**Task requirements**
Write out all the data below exactly.

[Records from a dataset]
At the r²SCAN+SOC level, yttrium metaborate (Ibam) (biaxial ε_∥ = +1.2%, (100) plane) shows a hole eff. mass (directional harmonic avg.) of 2.186 mₑ, an E_strained − E_unstrained of 3.564 meV/atom and a mean in-plane stress (negative in compression) of 4.746 GPa.
According to DFT (PBEsol), hafnium titanate (P-4m2) (P = 6 GPa) (remark: doubtful) has a hole eff. mass (directional harmonic avg.) of 1.105 mₑ.
According to DFT (LDA), Zn3HgS4 (P3m1) (biaxial ε_∥ = +0.75%, (0001) plane) has a hole eff. mass (directional harmonic avg.) of 0.333 mₑ.
According to PBE+D3, strontium lanthanum gallate (I4mm) (under biaxial strain of +1.5% in the (110) plane, other dimensions fixed) (remark: doubtful) has a hole eff. mass (directional harmonic avg.) of 2.609 mₑ.
At the DFT (PBEsol) level, InGa3Al2P2As4 (P1) (-1% uniaxial strain along [100]) shows a hole eff. mass (directional harmonic avg.) of 0.179 mₑ, an E_strained − E_unstrained of 0.765 meV/atom and a uniaxial stress (+ tensile, − compressive) of -1.076 GPa.
At the WC level, SnGeSi2O8 (Amm2) shows a hole eff. mass (directional harmonic avg.) of 1.466 mₑ.
At the TPSS level, NaI (Fm-3m) (-1% biaxial strain in the (111) plane) shows a hole eff. mass (directional harmonic avg.) of 0.798 mₑ, an E_strained − E_unstrained of 0.868 meV/atom and a mean in-plane stress (negative in compression) of -0.301 GPa.
At the DFT (PBE) level, Al3BiO6 (R3) shows a hole eff. mass (directional harmonic avg.) of 1.894 mₑ.
According to DFT (PBEsol), AlScN2 (C2/m) has a hole eff. mass (directional harmonic avg.) of 0.411 mₑ.
At the PBE+D3(BJ) level, MoSeTe (P-6m2) shows a hole eff. mass (directional harmonic avg.) of 0.787 mₑ.
Experimentally, unstrained InP (F-43m) has a hole mass of 0.6 m_e (300 K). At the PBE+D4 level, zinc blende indium phosphide (biaxial ε_∥ = -1%, (001) plane) shows a hole eff. mass (directional harmonic avg.) of 0.127 mₑ, an E_strained − E_unstrained of 1.398 meV/atom and a mean in-plane stress (negative in compression) of -0.879 GPa.
At the DFT (PBE) level, GaAl2Y3O9 (P-3m1) shows a hole eff. mass (directional harmonic avg.) of 0.762 mₑ.
According to DFT (PBEsol), SnSi4Ge5 (I-4) (-1.6% uniaxial strain along [001]) (remark: doubtful: the gap is so narrow that the bands may be inverted) has a hole eff. mass (directional harmonic avg.) of 0.124 mₑ.
Experiment gives RbI (Fm-3m) at ambient pressure a melting point of 911 K. At the DFT (r2SCAN) level, rock-salt RbI (Fm-3m) (at 1.5 GPa) shows a hole eff. mass (directional harmonic avg.) of 1.030 mₑ and a melting point of 1069 K.
At the DFT (PBEsol) level, VBi2AsO8 (I-4) shows a hole eff. mass (directional harmonic avg.) of 1.190 mₑ.
According to PBEsol+D3, ZnCdS2 (P3m1) has a hole eff. mass (directional harmonic avg.) of 0.443 mₑ.
At the DFT (PBEsol) level, K2Na3Ag3Se4 (Cm) (remark: doubtful) shows a hole eff. mass (directional harmonic avg.) of 0.827 mₑ.
According to DFT (PBE), AlGaN2 (P3m1) (under biaxial strain of +1.5% in the (11-20) plane, other dimensions fixed) has a hole eff. mass (directional harmonic avg.) of 0.591 mₑ, an E_strained − E_unstrained of 6.597 meV/atom and a mean in-plane stress (negative in compression) of 6.283 GPa.
According to DFT (r2SCAN), LuScSi2O7 (C2) has a hole eff. mass (directional harmonic avg.) of 3.109 mₑ.
According to DFT (r2SCAN), AlNO4 (P3_121) (sheared by +3% between the [0001] and [1-100] axes) (remark: doubtful) has a hole eff. mass (directional harmonic avg.) of 6.033 mₑ.
According to DFT (PBEsol), sodium hexachlorostannate(IV) (Fm-3m) (remark: doubtful) has a hole eff. mass (directional harmonic avg.) of 1.292 mₑ.
According to DFT (PBEsol), Zr3HfS8 (P-42m) (remark: doubtful) has a hole eff. mass (directional harmonic avg.) of 0.679 mₑ.
According to MS2, Mo3WS4Te4 (Pm) (biaxial ε_∥ = -3%, (001) plane) has a hole eff. mass (directional harmonic avg.) of 2.105 mₑ.
According to DFT (PBEsol), rock salt strontium telluride (biaxial ε_∥ = -1.6%, (001) plane) has a hole eff. mass (directional harmonic avg.) of 0.321 mₑ, an E_strained − E_unstrained of 5.796 meV/atom and a mean in-plane stress (negative in compression) of -1.700 GPa.
According to DFT (PBEsol), Ti2SrPbO6 (Fm-3m) (remark: doubtful) has a hole eff. mass (directional harmonic avg.) of 1.354 mₑ.
According to DFT (r2SCAN), Pb2AlTaO6 (P4/mmm) has a hole eff. mass (directional harmonic avg.) of 0.507 mₑ.
According to optB88-vdW, In3GaO6 (Pm) (uniaxial strain ε = +2% along [100]) (remark: doubtful) has a hole eff. mass (directional harmonic avg.) of 2.059 mₑ.
At the SCAN level, W4S5Se3 (Pm) (biaxial ε_∥ = +3%, (001) plane) shows a hole eff. mass (directional harmonic avg.) of 0.648 mₑ.
According to r²SCAN+D3(BJ), hieratite (potassium fluorosilicate) (uniaxial strain ε = -1.6% along [001]) (remark: doubtful) has a hole eff. mass (directional harmonic avg.) of 6.256 mₑ.
According to DFT (PBEsol), ZrTi2HfO8 (Pmm2) (sheared by +3.6% between the [010] and [001] axes) has a hole eff. mass (directional harmonic avg.) of 1.716 mₑ, an E_strained − E_unstrained of 1.442 meV/atom and a shear stress τ of 1.038 GPa.
According to rev-vdW-DF2, HfSnO3 (R-3) (biaxial ε_∥ = +1.5%, (0001) plane) has a hole eff. mass (directional harmonic avg.) of 0.615 mₑ, an E_strained − E_unstrained of 4.617 meV/atom and a mean in-plane stress (negative in compression) of 2.901 GPa.
At the PBE+D3 level, In2GaAlO6 (R3) (at 4 GPa) shows a hole eff. mass (directional harmonic avg.) of 1.961 mₑ.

**Answer space**
At the r²SCAN+SOC level, yttrium metaborate (Ibam) (biaxial ε_∥ = +1.2%, (100) plane) shows a hole eff. mass (directional harmonic avg.) of 2.186 mₑ, an E_strained − E_unstrained of 3.564 meV/atom and a mean in-plane stress (negative in compression) of 4.746 GPa.
According to DFT (PBEsol), hafnium titanate (P-4m2) (P = 6 GPa) (remark: doubtful) has a hole eff. mass (directional harmonic avg.) of 1.105 mₑ.
According to DFT (LDA), Zn3HgS4 (P3m1) (biaxial ε_∥ = +0.75%, (0001) plane) has a hole eff. mass (directional harmonic avg.) of 0.333 mₑ.
According to PBE+D3, strontium lanthanum gallate (I4mm) (under biaxial strain of +1.5% in the (110) plane, other dimensions fixed) (remark: doubtful) has a hole eff. mass (directional harmonic avg.) of 2.609 mₑ.
At the DFT (PBEsol) level, InGa3Al2P2As4 (P1) (-1% uniaxial strain along [100]) shows a hole eff. mass (directional harmonic avg.) of 0.179 mₑ, an E_strained − E_unstrained of 0.765 meV/atom and a uniaxial stress (+ tensile, − compressive) of -1.076 GPa.
At the WC level, SnGeSi2O8 (Amm2) shows a hole eff. mass (directional harmonic avg.) of 1.466 mₑ.
At the TPSS level, NaI (Fm-3m) (-1% biaxial strain in the (111) plane) shows a hole eff. mass (directional harmonic avg.) of 0.798 mₑ, an E_strained − E_unstrained of 0.868 meV/atom and a mean in-plane stress (negative in compression) of -0.301 GPa.
At the DFT (PBE) level, Al3BiO6 (R3) shows a hole eff. mass (directional harmonic avg.) of 1.894 mₑ.
According to DFT (PBEsol), AlScN2 (C2/m) has a hole eff. mass (directional harmonic avg.) of 0.411 mₑ.
At the PBE+D3(BJ) level, MoSeTe (P-6m2) shows a hole eff. mass (directional harmonic avg.) of 0.787 mₑ.
Experimentally, unstrained InP (F-43m) has a hole mass of 0.6 m_e (300 K). At the PBE+D4 level, zinc blende indium phosphide (biaxial ε_∥ = -1%, (001) plane) shows a hole eff. mass (directional harmonic avg.) of 0.127 mₑ, an E_strained − E_unstrained of 1.398 meV/atom and a mean in-plane stress (negative in compression) of -0.879 GPa.
At the DFT (PBE) level, GaAl2Y3O9 (P-3m1) shows a hole eff. mass (directional harmonic avg.) of 0.762 mₑ.
According to DFT (PBEsol), SnSi4Ge5 (I-4) (-1.6% uniaxial strain along [001]) (remark: doubtful: the gap is so narrow that the bands may be inverted) has a hole eff. mass (directional harmonic avg.) of 0.124 mₑ.
Experiment gives RbI (Fm-3m) at ambient pressure a melting point of 911 K. At the DFT (r2SCAN) level, rock-salt RbI (Fm-3m) (at 1.5 GPa) shows a hole eff. mass (directional harmonic avg.) of 1.030 mₑ and a melting point of 1069 K.
At the DFT (PBEsol) level, VBi2AsO8 (I-4) shows a hole eff. mass (directional harmonic avg.) of 1.190 mₑ.
According to PBEsol+D3, ZnCdS2 (P3m1) has a hole eff. mass (directional harmonic avg.) of 0.443 mₑ.
At the DFT (PBEsol) level, K2Na3Ag3Se4 (Cm) (remark: doubtful) shows a hole eff. mass (directional harmonic avg.) of 0.827 mₑ.
According to DFT (PBE), AlGaN2 (P3m1) (under biaxial strain of +1.5% in the (11-20) plane, other dimensions fixed) has a hole eff. mass (directional harmonic avg.) of 0.591 mₑ, an E_strained − E_unstrained of 6.597 meV/atom and a mean in-plane stress (negative in compression) of 6.283 GPa.
According to DFT (r2SCAN), LuScSi2O7 (C2) has a hole eff. mass (directional harmonic avg.) of 3.109 mₑ.
According to DFT (r2SCAN), AlNO4 (P3_121) (sheared by +3% between the [0001] and [1-100] axes) (remark: doubtful) has a hole eff. mass (directional harmonic avg.) of 6.033 mₑ.
According to DFT (PBEsol), sodium hexachlorostannate(IV) (Fm-3m) (remark: doubtful) has a hole eff. mass (directional harmonic avg.) of 1.292 mₑ.
According to DFT (PBEsol), Zr3HfS8 (P-42m) (remark: doubtful) has a hole eff. mass (directional harmonic avg.) of 0.679 mₑ.
According to MS2, Mo3WS4Te4 (Pm) (biaxial ε_∥ = -3%, (001) plane) has a hole eff. mass (directional harmonic avg.) of 2.105 mₑ.
According to DFT (PBEsol), rock salt strontium telluride (biaxial ε_∥ = -1.6%, (001) plane) has a hole eff. mass (directional harmonic avg.) of 0.321 mₑ, an E_strained − E_unstrained of 5.796 meV/atom and a mean in-plane stress (negative in compression) of -1.700 GPa.
According to DFT (PBEsol), Ti2SrPbO6 (Fm-3m) (remark: doubtful) has a hole eff. mass (directional harmonic avg.) of 1.354 mₑ.
According to DFT (r2SCAN), Pb2AlTaO6 (P4/mmm) has a hole eff. mass (directional harmonic avg.) of 0.507 mₑ.
According to optB88-vdW, In3GaO6 (Pm) (uniaxial strain ε = +2% along [100]) (remark: doubtful) has a hole eff. mass (directional harmonic avg.) of 2.059 mₑ.
At the SCAN level, W4S5Se3 (Pm) (biaxial ε_∥ = +3%, (001) plane) shows a hole eff. mass (directional harmonic avg.) of 0.648 mₑ.
According to r²SCAN+D3(BJ), hieratite (potassium fluorosilicate) (uniaxial strain ε = -1.6% along [001]) (remark: doubtful) has a hole eff. mass (directional harmonic avg.) of 6.256 mₑ.
According to DFT (PBEsol), ZrTi2HfO8 (Pmm2) (sheared by +3.6% between the [010] and [001] axes) has a hole eff. mass (directional harmonic avg.) of 1.716 mₑ, an E_strained − E_unstrained of 1.442 meV/atom and a shear stress τ of 1.038 GPa.
According to rev-vdW-DF2, HfSnO3 (R-3) (biaxial ε_∥ = +1.5%, (0001) plane) has a hole eff. mass (directional harmonic avg.) of 0.615 mₑ, an E_strained − E_unstrained of 4.617 meV/atom and a mean in-plane stress (negative in compression) of 2.901 GPa.
At the PBE+D3 level, In2GaAlO6 (R3) (at 4 GPa) shows a hole eff. mass (directional harmonic avg.) of 1.961 mₑ.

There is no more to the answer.